§ HOW TO COMPLETE THIS TASK: Set the listing down again, exactly as it stands below.

§ GIVEN DATA:
| Formula | Theory | Interface energy [J/m²] |
|---|---|---|
| Ga2AsP(110) covered by Zn | r²SCAN | 0.761 |
| AlP(001) covered by VSi2 | r²SCAN | 1.84 |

§ THE ANSWER:
| Formula | Theory | Interface energy [J/m²] |
|---|---|---|
| Ga2AsP(110) covered by Zn | r²SCAN | 0.761 |
| AlP(001) covered by VSi2 | r²SCAN | 1.84 |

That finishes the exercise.